* **WORK REQUEST**
Although the data below holds other lines too, output only those from the line with "BaGaSbF & P4/nmm & r2SCAN+rVV10 & - & 0.00 \\" up to and including the line with "state, 12, 2.214", exactly as they appear.
========================================
CrN (chromium(III) nitride) (P6<sub>3</sub>/mmc, No. 194) / r²SCAN / reflectance (λ = 450 nm) 43 % / reflectance (λ = 550 nm) 47 % / reflectance (λ = 633 nm) 43 % / reflectance (λ = 650 nm) 42 %
Bi<sub>5</sub>Ca<sub>2</sub>La (I4/mmm, No. 139) / r2SCAN+rVV10 / reflectance (λ = 450 nm) 49 % / reflectance (λ = 550 nm) 50 % / reflectance (λ = 633 nm) 57 % / reflectance (λ = 650 nm) 59 %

r2SCAN predicts that an In atom (bonded to 6 O; 2.75 Å from the defect) at interstitial H (charge -1; as a hydroxyl; nearest metals Zn at 2.5 Å, Ga at 2.7 Å, Zn at 2.7 Å, In at 2.8 Å and Zn at 2.8 Å) in amorphous InGaZnO4 (a-InGaZnO4) (remark: such values missed their lab check, which had only other elements; a learned potential made the glass; metals trap two of the electrons, and in HSE06 such forms are almost never as stable as charge +1; includes a lasting rearrangement of the glass) has an indium-115 quadrupolar coupling C_Q of -278 MHz and a η_Q of 0.43.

{"compound": "calcite-type AlBO3", "space_group": "R-3c", "method": "the Bethe-Salpeter equation for an X-ray absorption spectrum (on r2SCAN's bands)", "X-ray absorption cross section at the first maximum of the oxygen K edge from the Bethe–Salpeter equation [Mb]": 0.98}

Computed values

formula & space group & method & remark & calculated band gap [eV] \\
\hline
BaGaSbF & P4/nmm & r2SCAN+rVV10 & - & 0.00 \\
KNa$_4$SnSb$_3$ & P2$_1$/c, #14 & HSE06 & - & 0.87 \\
filled skutterudite Fe4TbP12 & - & r2SCAN & 4f levels left out & 0.00 \\
Rb2KBiBr6 & P21/c & HSE06 & - & 4.41 \\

formula, symmetry, system, method, remark, net spin moment of the cell [μB], largest spin moment on one atom [μB]
MgZn₂Se₃, No. 119, "copper replacing magnesium, 20% Cu", PBEsol+D3, "doubtful: the moment doesn't fit the electron count, so bands are partly filled on this k-mesh", 0.741, 0.211
LiLa₂FeO₆, No. 148, "scandium replacing lanthanum, 1 in 8", PBEsol, not the ground state, 12, 2.214
strontium hafnium oxide (SrHfO₃), No. 63, "rhenium replacing strontium (8-fold site), 1 in 8", PBEsol, -, 3, 1.552
SrAl₂Te₄, No. 97, "neutral aluminum monovacancy, 28-atom cell", vdW-DF-C09, -, 0.926, 0.307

Computed values

Calculations on the (110) surface of AgKC2 (P4/mmm) (thickness t = 6.0 Å) with r2SCAN+rVV10 yield a theoretical energy band gap of 3.0 eV. Calculations on the (110) surface of Sc5Bi4Se (I4/mmm) (11.7 Å film) with HISS yield a theoretical energy band gap of 0.0 eV. Calculations on PtRu2W (Cmcm) with HSE06 yield a theoretical energy band gap of 0.0 eV. With TASK, we obtain for Fr5Br4I (Immm) a theoretical energy band gap of 6.5 eV. Calculations on the (110) surface of RhZrAs (F-43m) (thickness t = 4.3 Å) with WC yield a theoretical energy band gap of 0.4 eV. Calculations on the (100) surface of CuUSb2 (P4/nmm) (thickness t = 8.6 Å) with optB86b-vdW+SOC yield a theoretical energy band gap of 0.0 eV. Calculations on the (010) surface of TiTaNi2Si2 (Amm2) (5.9 Å film) with r2SCAN yield a theoretical energy band gap of 0.0 eV. With HSE06, we obtain for Ag5ZnP (P4/mmm) a theoretical energy band gap of 0.0 eV. With HSE06, we obtain for CdCu2GeS2Se2 (Fmm2) a theoretical energy band gap of 1.3 eV. Calculations on the (110) surface of FeTa (Pm-3m) (thickness t = 8.6 Å) with HSE06 yield a theoretical energy band gap of 0.0 eV. Calculations on the (110) surface of NiIr4Ru4 (I4/mmm) (thickness t = 11.3 Å) with LDA yield a theoretical energy band gap of 0.0 eV. With r2SCAN+SOC, we obtain for the (001) surface of Pt3Ti2 (Cmcm) (thickness t = 6.9 Å) a theoretical energy band gap of 0.0 eV. With HSE12, we obtain for the (001) surface of Rb2Te5 (C2/m) (thickness t = 5.1 Å) a theoretical energy band gap of 1.5 eV. Calculations on the (001) surface of Zr2HfCN2 (I4/mmm) (thickness t = 13.8 Å) with HSE06 yield a theoretical energy band gap of 0.0 eV. Calculations on ZnHf2C (R-3m) with HSE06 yield a theoretical energy band gap of 0.0 eV. With PBEsol, we obtain for RaRhF6 (R-3m) a theoretical energy band gap of 0.0 eV. Calculations on Ni9Ca2Sr (R-3m) with PBEsol+DMFT yield a theoretical energy band gap of 0.0 eV. Calculations on the (001) surface of Ni5Pt6P (Immm) (thickness t = 17.2 Å) with r2SCAN yield a theoretical energy band gap of 0.0 eV. Calculations on the (010) surface of Rh2V (Pnma) (thickness t = 8.1 Å) with HSE06 yield a theoretical energy band gap of 0.0 eV. With HISS, we obtain for PdCrP (P-62m) a theoretical energy band gap of 0.0 eV. Calculations on the (001) surface of Ba2Se3 (P-1) (thickness t = 6.5 Å) with HSE06 yield a theoretical energy band gap of 2.5 eV. With r2SCAN, we obtain for TiIrCoAl (P4mm) a theoretical energy band gap of 0.0 eV. Calculations on the (110) surface of Cu3NiPt2 (C2/m) (thickness t = 10.1 Å) with LDA yield a theoretical energy band gap of 0.0 eV. Calculations on ZnPdRhMg (F-43m) with PBEsol yield a theoretical energy band gap of 0.0 eV.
========================================
* **EXERCISE ANSWER**
BaGaSbF & P4/nmm & r2SCAN+rVV10 & - & 0.00 \\
KNa$_4$SnSb$_3$ & P2$_1$/c, #14 & HSE06 & - & 0.87 \\
filled skutterudite Fe4TbP12 & - & r2SCAN & 4f levels left out & 0.00 \\
Rb2KBiBr6 & P21/c & HSE06 & - & 4.41 \\

formula, symmetry, system, method, remark, net spin moment of the cell [μB], largest spin moment on one atom [μB]
MgZn₂Se₃, No. 119, "copper replacing magnesium, 20% Cu", PBEsol+D3, "doubtful: the moment doesn't fit the electron count, so bands are partly filled on this k-mesh", 0.741, 0.211
LiLa₂FeO₆, No. 148, "scandium replacing lanthanum, 1 in 8", PBEsol, not the ground state, 12, 2.214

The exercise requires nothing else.